» **The task**:
Would you please copy each line of the listing that mentions "neutral"?
● ● ● ●
crystal & space group & system & theory & remark & result \\
\hline
zircon-type ZrSiO$_{4}$ & - & defect pair of a F-on-O substitution and a La-on-Zr substitution & PBE0 & F_O–La_Zr(-2) has rearranged away from the named sites; the host may rearrange around F_O–La_Zr(-2); the host may rearrange around F_O(-1) & binding energy (positive if they attract) (F_O(-1) + La_Zr(-1) → F_O–La_Zr(-2)) 0.02 eV \\
HfZrO4 & Pc & Sc on Hf's site next to Si on Hf's site, an ordered alloy & HSE & some electrons of Sc_Hf–Si_Hf(-2) may be the host's own & binding energy (positive if they attract) (Sc_Hf(-1) + Si_Hf(-1) → Sc_Hf–Si_Hf(-2)) 0.05 eV \\
4H-silicon carbide & - & defect pair of a Cl-on-C substitution and a P-on-C substitution & r²SCAN & Cl_C–P_C(+4) may not be converged & binding energy (positive if they attract) (Cl_C(+3) + P_C(+1) → Cl_C–P_C(+4)) -1.29 eV \\
m-hafnia & - & defect pair of a La-on-Hf substitution and a Sc-on-Hf substitution & PBE0 & - & binding energy (positive if they attract) (La_Hf(-1) + Sc_Hf(-1) → La_Hf–Sc_Hf(-2)) -0.11 eV \\
corundum (aluminum oxide) & - & defect pair of a Cl-on-O substitution and a vacancy on the Al sublattice & PBE0 & Cl_O–v_Al can rearrange into a lower defect; v_Al can rearrange into a lower defect & binding energy (positive if they attract) (Cl_O(+1) + v_Al(0) → Cl_O–v_Al(+1)) 2.96 eV; binding energy (positive if they attract) (Cl_O(+1) + v_Al(-1) → Cl_O–v_Al(0)) 3.16 eV; binding energy (positive if they attract) (Cl_O(+1) + v_Al(-2) → Cl_O–v_Al(-1)) 3.11 eV; binding energy (positive if they attract) (Cl_O(+1) + v_Al(-3) → Cl_O–v_Al(-2)) 2.93 eV \\
Si2N2O & Cmc21 & O on N's site next to a vacancy of Si & HSE & O_N–v_Si can rearrange into a lower defect; v_Si can rearrange into a lower defect & binding energy (positive if they attract) (between neutral defects) 5.07 eV \\
β-gallium(III) oxide & - & defect pair of a Be-on-Ga substitution and a Fe-on-Ga substitution & HSE & - & binding energy (positive if they attract) (Be_Ga(0) + Fe_Ga(+1) → Be_Ga–Fe_Ga(+1)) 0.37 eV; binding energy (positive if they attract) (Be_Ga(0) + Fe_Ga(0) → Be_Ga–Fe_Ga(0)) 0.17 eV; binding energy (positive if they attract) (Be_Ga(-1) + Fe_Ga(0) → Be_Ga–Fe_Ga(-1)) 0.06 eV; binding energy (positive if they attract) (Be_Ga(-1) + Fe_Ga(-1) → Be_Ga–Fe_Ga(-2)) -0.30 eV \\
low quartz (silica) & - & defect pair of a N-on-O substitution and the Li interstitial & HSE & the host may rearrange around N_O–Li_i(-2); some electrons of N_O–Li_i(-2) may be the host's own; the host may rearrange around Li_i(-1) & binding energy (positive if they attract) (Fermi level at the conduction band's bottom) -0.11 eV \\
wurtzite gallium nitride & - & defect pair of a Li-on-Ga substitution and a Zn-on-Ga substitution & HSE & the host may rearrange around Li_Ga–Zn_Ga(0) & binding energy (positive if they attract) (between neutral defects) 0.96 eV \\
beta-silicon nitride & #176 & defect pair of a Mg-on-Si substitution and an O-on-N substitution & HSE & - & binding energy (positive if they attract) (Fermi level at the valence band's top) 1.24 eV; binding energy (positive if they attract) (Fermi level at mid-gap) 2.61 eV \\
zinc-blende Si$_{0.5}$Ge$_{0.5}$ & - & defect pair of a B-on-Si substitution and the F interstitial, an ordered alloy & HSE & B_Si–F_i can rearrange into a lower defect; B_Si(-1) can rearrange into a lower defect; F_i can rearrange into a lower defect & binding energy (positive if they attract) (Fermi level at the conduction band's bottom) -0.52 eV \\
hexagonal lanthana & - & defect pair of a Sr-on-La substitution and a Sr-on-La substitution & HSE & - & binding energy (positive if they attract) (Sr_La(-1) + Sr_La(-1) → Sr_La–Sr_La(-2)) -0.09 eV \\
● ● ● ●
» **Result of this exercise**:
Si2N2O & Cmc21 & O on N's site next to a vacancy of Si & HSE & O_N–v_Si can rearrange into a lower defect; v_Si can rearrange into a lower defect & binding energy (positive if they attract) (between neutral defects) 5.07 eV \\
wurtzite gallium nitride & - & defect pair of a Li-on-Ga substitution and a Zn-on-Ga substitution & HSE & the host may rearrange around Li_Ga–Zn_Ga(0) & binding energy (positive if they attract) (between neutral defects) 0.96 eV \\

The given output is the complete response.